### Work order
What you return should match the records below exactly.

[Provided data]

{"compound": "O in place of P at the interface of TiN(001) on InP(001)", "system": "1.43×10¹⁴ per cm²", "method": "HSE06", "remark": "a nearly equal site gives another shift; the Fermi level reaches a band edge; a coarse k-mesh; this method puts another site lower; a lone dopant may differ; an idealized interface; the same calculation in r2SCAN failed its lab check on Si and Ge", "ΔΦBn (doped − undoped) [eV]": -0.01}
{"compound": "P6/mmm TaB2(10-11) on I41/amd GdVO4(110)", "method": "r2SCAN+rVV10", "minimum interfacial distance [Å]": 2.04, "interface dipole [eV]": -0.20}
{"compound": "P63/mmc Zr(10-11) on C2/c Cu6Sn5(110)", "method": "r2SCAN+rVV10", "work of separation per unit area [J/m2]": 3.07, "minimum interfacial distance [Å]": 2.62, "Φ(film) − Φ(substrate) [eV]": -0.37}
{"compound": "YIr/SiGe(110)", "method": "r2SCAN with HSE06 band edges", "remark": "this method failed its lab check", "barrier height ΦBn [eV]": 0.84, "barrier height ΦBp [eV]": 0.20}
{"compound": "amorphous HfO₂/Ru₃Pd interface", "method": "r2SCAN with HSE06 band edges", "remark": "a learned potential made the glass; doubtful", "barrier height ΦBp [eV]": 3.474}
{"compound": "Pb impurity in Au at T = 650 K", "method": "r2SCAN", "GB segregation free energy [eV]": -0.576, "most negative segregation energy [eV]": -0.729, "solute-induced volume change ΔV per solute atom [Å³]": 10.129}
{"compound": "trigonal MgCl₂(0001)/orthorhombic PbO(100)", "method": "r2SCAN+rVV10 with HSE06 band edges", "ΔEv (film relative to the substrate) [eV]": -3.61, "ΔEc (film relative to the substrate) [eV]": 0.49}
{"compound": "Ni(001) on LaInO3(100) (orthorhombic perovskite structure)", "method": "r2SCAN+rVV10", "film–substrate separation [Å]": 1.50}
{"compound": "Sc₂O₃(110) covered by Cu(111)", "method": "r2SCAN+rVV10", "remark": "this method failed a lab check: a work of adhesion's change between two substrates", "interface separation energy [J/m2]": 1.03, "interfacial work of adhesion (bounded above by 2γ of the metal) [J/m2]": 1.03, "θc [°]": 116}
{"compound": "Sr3Nb on amorphous ZrO2", "method": "r2SCAN", "remark": "a learned potential made the glass", "vacuum work function of the separated metal slab [eV]": 2.741}
{"compound": "orthorhombic SrZrO₃(010)/hexagonal WN(101̄0) interface", "method": "r2SCAN+rVV10", "remark": "it rests on a soft mode; this method missed its lab check", "film's static dielectric constant along the surface normal": 34.7}
{"compound": "amorphous Hf2Nd2O7 on 4H-SiC", "method": "dielectric-dependent PBE0", "remark": "a learned potential made the glass; 4f levels left out", "calculated insulator bandgap Eg [eV]": 5.649}
{"compound": "ScIn₃/Si(110)", "method": "r2SCAN with HSE06 band edges", "remark": "this method failed its lab check", "barrier height ΦBn [eV]": 0.34, "barrier height ΦBp [eV]": 0.78}
{"compound": "junction between LaScO₃ and Ba₀.₅Sr₀.₅TiO₃, coherently strained to (001)-oriented Ba₀.₅Sr₀.₅TiO₃", "method": "a dielectric-dependent hybrid + spin-orbit coupling", "remark": "this method failed a lab check: barrier for electrons", "ΔEc (second layer relative to the first layer) [eV]": -2.706}
{"compound": "cubic Fe(110)/cubic ZrOS(110) interface", "method": "r2SCAN+rVV10", "minimum interfacial distance [Å]": 2.22, "interface dipole [eV]": 0.66}
{"compound": "junction between InGaP (31.25% In) and AlGaAs (75% Al), coherently strained to (001)-oriented GaAs", "method": "HSE06 + spin-orbit coupling", "ΔEc (second layer relative to the first layer) [eV]": -0.002, "ΔEv (first layer relative to the second layer) [eV]": 0.002, "calculated bandgap of the first layer [eV]": 1.960, "calculated bandgap of the second layer [eV]": 1.961}
{"compound": "bcc Li(111) deposited on orthorhombic MgB₄(100)", "method": "r2SCAN+rVV10 with HSE06 band edges", "remark": "this method failed a lab check: a barrier's change between two metals on one substrate", "barrier height ΦBn [eV]": 1.04, "barrier height ΦBp [eV]": -0.36}
{"compound": "In0.125Al0.875As0.3125P0.6875/In0.5Al0.1875Ga0.3125P on GaAs(001)", "method": "HSE06 + spin-orbit coupling", "ΔEc (second layer relative to the first layer) [eV]": 0.329, "ΔEv (first layer relative to the second layer) [eV]": -0.128, "calculated bandgap of the first layer [eV]": 1.959, "calculated bandgap of the second layer [eV]": 2.160}
{"compound": "rutile IrO₂(101) deposited on hexagonal MoSe₂(0001)", "method": "r2SCAN+rVV10 with HSE06 band edges", "remark": "this method failed a lab check: a barrier's change between two metals on one substrate", "barrier height ΦBn [eV]": 0.67, "barrier height ΦBp [eV]": 0.73}
{"compound": "AgSbO3/K0.5Ag0.5SbO3 on AgSbO3(001)", "method": "a dielectric-dependent hybrid + spin-orbit coupling", "ΔEv (first layer relative to the second layer) [eV]": 0.171, "calculated bandgap of the first layer [eV]": 1.001, "calculated bandgap of the second layer [eV]": 1.174}
{"compound": "P63/mmc Ti2InN(0001) on Fm-3m PbSe(100)", "method": "r2SCAN+rVV10", "remark": "this method failed a lab check: work of separation", "work of separation per unit area [J/m2]": 2.93}
{"compound": "Ama2 Sr2GeSe4(010) on Pnma Sr3GeO(100)", "method": "r2SCAN+rVV10 with HSE06 band edges", "ΔEv (film relative to the substrate) [eV]": -2.56, "ΔEc (film relative to the substrate) [eV]": -0.59}
{"compound": "TiN/CdTe(110)", "method": "r2SCAN", "interfacial energy γ [J/m2]": 1.54}
{"compound": "orthorhombic NbB(010)/anti-bixbyite Mg₃P₂(110) interface", "method": "r2SCAN+rVV10", "minimum interfacial distance [Å]": 2.23, "interface dipole [eV]": 0.08}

[/Provided data]

### Written solution
{"compound": "O in place of P at the interface of TiN(001) on InP(001)", "system": "1.43×10¹⁴ per cm²", "method": "HSE06", "remark": "a nearly equal site gives another shift; the Fermi level reaches a band edge; a coarse k-mesh; this method puts another site lower; a lone dopant may differ; an idealized interface; the same calculation in r2SCAN failed its lab check on Si and Ge", "ΔΦBn (doped − undoped) [eV]": -0.01}
{"compound": "P6/mmm TaB2(10-11) on I41/amd GdVO4(110)", "method": "r2SCAN+rVV10", "minimum interfacial distance [Å]": 2.04, "interface dipole [eV]": -0.20}
{"compound": "P63/mmc Zr(10-11) on C2/c Cu6Sn5(110)", "method": "r2SCAN+rVV10", "work of separation per unit area [J/m2]": 3.07, "minimum interfacial distance [Å]": 2.62, "Φ(film) − Φ(substrate) [eV]": -0.37}
{"compound": "YIr/SiGe(110)", "method": "r2SCAN with HSE06 band edges", "remark": "this method failed its lab check", "barrier height ΦBn [eV]": 0.84, "barrier height ΦBp [eV]": 0.20}
{"compound": "amorphous HfO₂/Ru₃Pd interface", "method": "r2SCAN with HSE06 band edges", "remark": "a learned potential made the glass; doubtful", "barrier height ΦBp [eV]": 3.474}
{"compound": "Pb impurity in Au at T = 650 K", "method": "r2SCAN", "GB segregation free energy [eV]": -0.576, "most negative segregation energy [eV]": -0.729, "solute-induced volume change ΔV per solute atom [Å³]": 10.129}
{"compound": "trigonal MgCl₂(0001)/orthorhombic PbO(100)", "method": "r2SCAN+rVV10 with HSE06 band edges", "ΔEv (film relative to the substrate) [eV]": -3.61, "ΔEc (film relative to the substrate) [eV]": 0.49}
{"compound": "Ni(001) on LaInO3(100) (orthorhombic perovskite structure)", "method": "r2SCAN+rVV10", "film–substrate separation [Å]": 1.50}
{"compound": "Sc₂O₃(110) covered by Cu(111)", "method": "r2SCAN+rVV10", "remark": "this method failed a lab check: a work of adhesion's change between two substrates", "interface separation energy [J/m2]": 1.03, "interfacial work of adhesion (bounded above by 2γ of the metal) [J/m2]": 1.03, "θc [°]": 116}
{"compound": "Sr3Nb on amorphous ZrO2", "method": "r2SCAN", "remark": "a learned potential made the glass", "vacuum work function of the separated metal slab [eV]": 2.741}
{"compound": "orthorhombic SrZrO₃(010)/hexagonal WN(101̄0) interface", "method": "r2SCAN+rVV10", "remark": "it rests on a soft mode; this method missed its lab check", "film's static dielectric constant along the surface normal": 34.7}
{"compound": "amorphous Hf2Nd2O7 on 4H-SiC", "method": "dielectric-dependent PBE0", "remark": "a learned potential made the glass; 4f levels left out", "calculated insulator bandgap Eg [eV]": 5.649}
{"compound": "ScIn₃/Si(110)", "method": "r2SCAN with HSE06 band edges", "remark": "this method failed its lab check", "barrier height ΦBn [eV]": 0.34, "barrier height ΦBp [eV]": 0.78}
{"compound": "junction between LaScO₃ and Ba₀.₅Sr₀.₅TiO₃, coherently strained to (001)-oriented Ba₀.₅Sr₀.₅TiO₃", "method": "a dielectric-dependent hybrid + spin-orbit coupling", "remark": "this method failed a lab check: barrier for electrons", "ΔEc (second layer relative to the first layer) [eV]": -2.706}
{"compound": "cubic Fe(110)/cubic ZrOS(110) interface", "method": "r2SCAN+rVV10", "minimum interfacial distance [Å]": 2.22, "interface dipole [eV]": 0.66}
{"compound": "junction between InGaP (31.25% In) and AlGaAs (75% Al), coherently strained to (001)-oriented GaAs", "method": "HSE06 + spin-orbit coupling", "ΔEc (second layer relative to the first layer) [eV]": -0.002, "ΔEv (first layer relative to the second layer) [eV]": 0.002, "calculated bandgap of the first layer [eV]": 1.960, "calculated bandgap of the second layer [eV]": 1.961}
{"compound": "bcc Li(111) deposited on orthorhombic MgB₄(100)", "method": "r2SCAN+rVV10 with HSE06 band edges", "remark": "this method failed a lab check: a barrier's change between two metals on one substrate", "barrier height ΦBn [eV]": 1.04, "barrier height ΦBp [eV]": -0.36}
{"compound": "In0.125Al0.875As0.3125P0.6875/In0.5Al0.1875Ga0.3125P on GaAs(001)", "method": "HSE06 + spin-orbit coupling", "ΔEc (second layer relative to the first layer) [eV]": 0.329, "ΔEv (first layer relative to the second layer) [eV]": -0.128, "calculated bandgap of the first layer [eV]": 1.959, "calculated bandgap of the second layer [eV]": 2.160}
{"compound": "rutile IrO₂(101) deposited on hexagonal MoSe₂(0001)", "method": "r2SCAN+rVV10 with HSE06 band edges", "remark": "this method failed a lab check: a barrier's change between two metals on one substrate", "barrier height ΦBn [eV]": 0.67, "barrier height ΦBp [eV]": 0.73}
{"compound": "AgSbO3/K0.5Ag0.5SbO3 on AgSbO3(001)", "method": "a dielectric-dependent hybrid + spin-orbit coupling", "ΔEv (first layer relative to the second layer) [eV]": 0.171, "calculated bandgap of the first layer [eV]": 1.001, "calculated bandgap of the second layer [eV]": 1.174}
{"compound": "P63/mmc Ti2InN(0001) on Fm-3m PbSe(100)", "method": "r2SCAN+rVV10", "remark": "this method failed a lab check: work of separation", "work of separation per unit area [J/m2]": 2.93}
{"compound": "Ama2 Sr2GeSe4(010) on Pnma Sr3GeO(100)", "method": "r2SCAN+rVV10 with HSE06 band edges", "ΔEv (film relative to the substrate) [eV]": -2.56, "ΔEc (film relative to the substrate) [eV]": -0.59}
{"compound": "TiN/CdTe(110)", "method": "r2SCAN", "interfacial energy γ [J/m2]": 1.54}
{"compound": "orthorhombic NbB(010)/anti-bixbyite Mg₃P₂(110) interface", "method": "r2SCAN+rVV10", "minimum interfacial distance [Å]": 2.23, "interface dipole [eV]": 0.08}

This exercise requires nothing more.